◆ **Problem description**:
Print all of the data exactly, with no line missing.

◆ **Material for this exercise**:
Relaxed surfaces of BaSbIn (P4/nmm)

Miller indices refer to the conventional cell with roughly a = 4.8 Å, c = 10.1 Å. A slab's termination, or an adsorbate's site, needn't be the most stable one. Unless it was free, the lattice is the bulk crystal's, which may come from another functional.

A (110) slab (10 Ba, 10 In and 10 Sb atoms), relaxed in r2SCAN+rVV10 with the first 6 atoms held:
30
Lattice="6.9191 0 0 0 9.9619 0 0 0 29.6382" pbc="T T F"
Ba 3.46 1.742 14.819
Sb 0 1.762 14.819
In 0 4.513 14.819
In 3.46 5.449 14.819
Ba 0 8.22 14.819
Sb 3.46 8.2 14.819
Sb 0 1.846 7.786
Sb 3.46 8.116 7.786
Ba 3.46 1.736 7.92
Ba 0 8.226 7.92
In 0 4.46 8.611
In 3.46 5.502 8.611
Sb 3.46 1.725 11.345
Sb 0 8.237 11.345
Ba 0 1.701 11.372
Ba 3.46 8.261 11.372
In 3.46 4.483 11.571
In 0 5.479 11.571
In 3.46 4.483 18.067
In 0 5.479 18.067
Ba 0 1.701 18.266
Sb 3.46 1.725 18.293
Sb 0 8.237 18.293
Ba 3.46 8.261 18.266
In 0 4.46 21.027
In 3.46 5.502 21.027
Ba 3.46 1.736 21.719
Ba 0 8.226 21.719
Sb 0 1.846 21.852
Sb 3.46 8.116 21.852

A (211) slab (10 Ba, 10 In and 10 Sb atoms), relaxed in r2SCAN+rVV10 with the first 11 atoms held:
30
Lattice="10.9401 0 0 -4.376 10.1994 0 0 0 26.0114" pbc="T T F"
Ba 0.547 0.294 11.379
Ba 3.829 3.931 11.7
In 7.111 6.872 12.174
Sb 3.829 0.509 12.452
Sb 7.111 4.185 12.764
In -0.547 8.021 13.042
Ba 7.111 0.763 13.516
Ba -0.547 4.4 13.837
In 2.735 7.342 14.311
Sb 10.393 0.978 14.589
Sb 2.735 4.654 14.901
Sb 4.997 3.313 8.347
In 5.481 5.838 9.113
Sb -3.153 7.542 9.3
Ba 0.586 10.149 9.291
Ba 8.246 3.415 9.598
In -0.599 6.574 9.816
Sb 8.227 0.098 10.19
Sb 0.579 4.095 10.507
In 4.335 7.739 11.088
In 1.646 6.74 11.47
In 5.985 8.339 14.631
Ba 2.7 1.278 15.516
In -1.79 7.667 15.836
Ba 6.039 4.903 15.854
In 1.059 8.934 16.405
Sb 5.827 1.454 16.864
Sb -1.713 5.144 17.187
Ba 9.038 1.8 17.521
Ba 1.447 5.826 17.746

A (001) slab (4 Ba, 4 In and 4 Sb atoms), relaxed in r2SCAN+rVV10:
12
Lattice="4.8926 0 0 0 4.8926 0 0 0 32.2406" pbc="T T F"
Sb 3.669 3.669 7.923
Ba 1.223 1.223 7.952
In 3.669 3.669 10.676
In 1.223 1.223 11.628
Sb 1.223 1.223 14.373
Ba 3.669 3.669 14.371
Ba 1.223 1.223 17.87
Sb 3.669 3.669 17.868
In 3.669 3.669 20.613
In 1.223 1.223 21.565
Sb 1.223 1.223 24.318
Ba 3.669 3.669 24.289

◆ **Answer for the task**:
Relaxed surfaces of BaSbIn (P4/nmm)

Miller indices refer to the conventional cell with roughly a = 4.8 Å, c = 10.1 Å. A slab's termination, or an adsorbate's site, needn't be the most stable one. Unless it was free, the lattice is the bulk crystal's, which may come from another functional.

A (110) slab (10 Ba, 10 In and 10 Sb atoms), relaxed in r2SCAN+rVV10 with the first 6 atoms held:
30
Lattice="6.9191 0 0 0 9.9619 0 0 0 29.6382" pbc="T T F"
Ba 3.46 1.742 14.819
Sb 0 1.762 14.819
In 0 4.513 14.819
In 3.46 5.449 14.819
Ba 0 8.22 14.819
Sb 3.46 8.2 14.819
Sb 0 1.846 7.786
Sb 3.46 8.116 7.786
Ba 3.46 1.736 7.92
Ba 0 8.226 7.92
In 0 4.46 8.611
In 3.46 5.502 8.611
Sb 3.46 1.725 11.345
Sb 0 8.237 11.345
Ba 0 1.701 11.372
Ba 3.46 8.261 11.372
In 3.46 4.483 11.571
In 0 5.479 11.571
In 3.46 4.483 18.067
In 0 5.479 18.067
Ba 0 1.701 18.266
Sb 3.46 1.725 18.293
Sb 0 8.237 18.293
Ba 3.46 8.261 18.266
In 0 4.46 21.027
In 3.46 5.502 21.027
Ba 3.46 1.736 21.719
Ba 0 8.226 21.719
Sb 0 1.846 21.852
Sb 3.46 8.116 21.852

A (211) slab (10 Ba, 10 In and 10 Sb atoms), relaxed in r2SCAN+rVV10 with the first 11 atoms held:
30
Lattice="10.9401 0 0 -4.376 10.1994 0 0 0 26.0114" pbc="T T F"
Ba 0.547 0.294 11.379
Ba 3.829 3.931 11.7
In 7.111 6.872 12.174
Sb 3.829 0.509 12.452
Sb 7.111 4.185 12.764
In -0.547 8.021 13.042
Ba 7.111 0.763 13.516
Ba -0.547 4.4 13.837
In 2.735 7.342 14.311
Sb 10.393 0.978 14.589
Sb 2.735 4.654 14.901
Sb 4.997 3.313 8.347
In 5.481 5.838 9.113
Sb -3.153 7.542 9.3
Ba 0.586 10.149 9.291
Ba 8.246 3.415 9.598
In -0.599 6.574 9.816
Sb 8.227 0.098 10.19
Sb 0.579 4.095 10.507
In 4.335 7.739 11.088
In 1.646 6.74 11.47
In 5.985 8.339 14.631
Ba 2.7 1.278 15.516
In -1.79 7.667 15.836
Ba 6.039 4.903 15.854
In 1.059 8.934 16.405
Sb 5.827 1.454 16.864
Sb -1.713 5.144 17.187
Ba 9.038 1.8 17.521
Ba 1.447 5.826 17.746

A (001) slab (4 Ba, 4 In and 4 Sb atoms), relaxed in r2SCAN+rVV10:
12
Lattice="4.8926 0 0 0 4.8926 0 0 0 32.2406" pbc="T T F"
Sb 3.669 3.669 7.923
Ba 1.223 1.223 7.952
In 3.669 3.669 10.676
In 1.223 1.223 11.628
Sb 1.223 1.223 14.373
Ba 3.669 3.669 14.371
Ba 1.223 1.223 17.87
Sb 3.669 3.669 17.868
In 3.669 3.669 20.613
In 1.223 1.223 21.565
Sb 1.223 1.223 24.318
Ba 3.669 3.669 24.289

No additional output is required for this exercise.